## Aim of the task
When you output the entries, begin with the first line and end with the line containing "H3Si-OCF splitting off", keeping each line exactly as it is.

[Extracted records]
Si(110)/SiO2 interface (model B) with S jumping along Si³⁺-O-Si³⁺ bridge no. 25 (Si-O-Si = 138°) / HSE / migration energy 0.24 eV
S-decorated Mo Σ5(310) grain boundary (one S in void 1, one substituting for Mo at the compressed site) / r²SCAN / per-defect segregation energy -2.14 eV / grain boundary excess volume 1.78 Å / specific resistance 1.597 fΩ m²
B-doped a-Ti0.50(Si,Ge)0.50/Si0.5Ge0.5 contact (sample 4, dopant on Ge site 3 in plane 1, next to 4 Ti, 2 Ge and 1 Si) / a tunnelling model on HSE06 + spin-orbit coupling / decimal logarithm of the specific contact resistivity in ohm cm² -8.88
H3Si-OCF splitting off CO / CCSD(T) at the basis limit / Ea 0.519 eV / energy of products relative to reactants -2.396 eV
oxygen adlayer on Re(0001) / r2SCAN (VASP, free layers: 3, k points: 12, layers: 6, spin orbit: False) / O chemisorption energy at 1/4 ML -3.82 eV / perpendicular O vibrational frequency at 1/4 ML 556 cm⁻¹
(11-24) GB in Ru / LDA (CP2K, unrelaxed, basis: double-ζ polarised, f shell: True, transmission mesh ang: 130) / specific resistance 0.769 fΩ m²
the insertion of SiH2 into FH2Si-OH / ωB97M-V (PySCF) / prereactive complex binding energy 58.85 kJ/mol
substitutional sulfur impurity at the amorphous-Co0.50Si0.50-on-Si contact (sample 2, atomic plane 2, Si site 4, first shell of 1 Co and 4 Si) / r2SCAN (VASP, relaxed) / energy change on segregation from the bulk -1.64 eV / n-SBH change -0.550 eV / dopant-induced volume change ΔV 6.09 Å3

## Answer space
Si(110)/SiO2 interface (model B) with S jumping along Si³⁺-O-Si³⁺ bridge no. 25 (Si-O-Si = 138°) / HSE / migration energy 0.24 eV
S-decorated Mo Σ5(310) grain boundary (one S in void 1, one substituting for Mo at the compressed site) / r²SCAN / per-defect segregation energy -2.14 eV / grain boundary excess volume 1.78 Å / specific resistance 1.597 fΩ m²
B-doped a-Ti0.50(Si,Ge)0.50/Si0.5Ge0.5 contact (sample 4, dopant on Ge site 3 in plane 1, next to 4 Ti, 2 Ge and 1 Si) / a tunnelling model on HSE06 + spin-orbit coupling / decimal logarithm of the specific contact resistivity in ohm cm² -8.88
H3Si-OCF splitting off CO / CCSD(T) at the basis limit / Ea 0.519 eV / energy of products relative to reactants -2.396 eV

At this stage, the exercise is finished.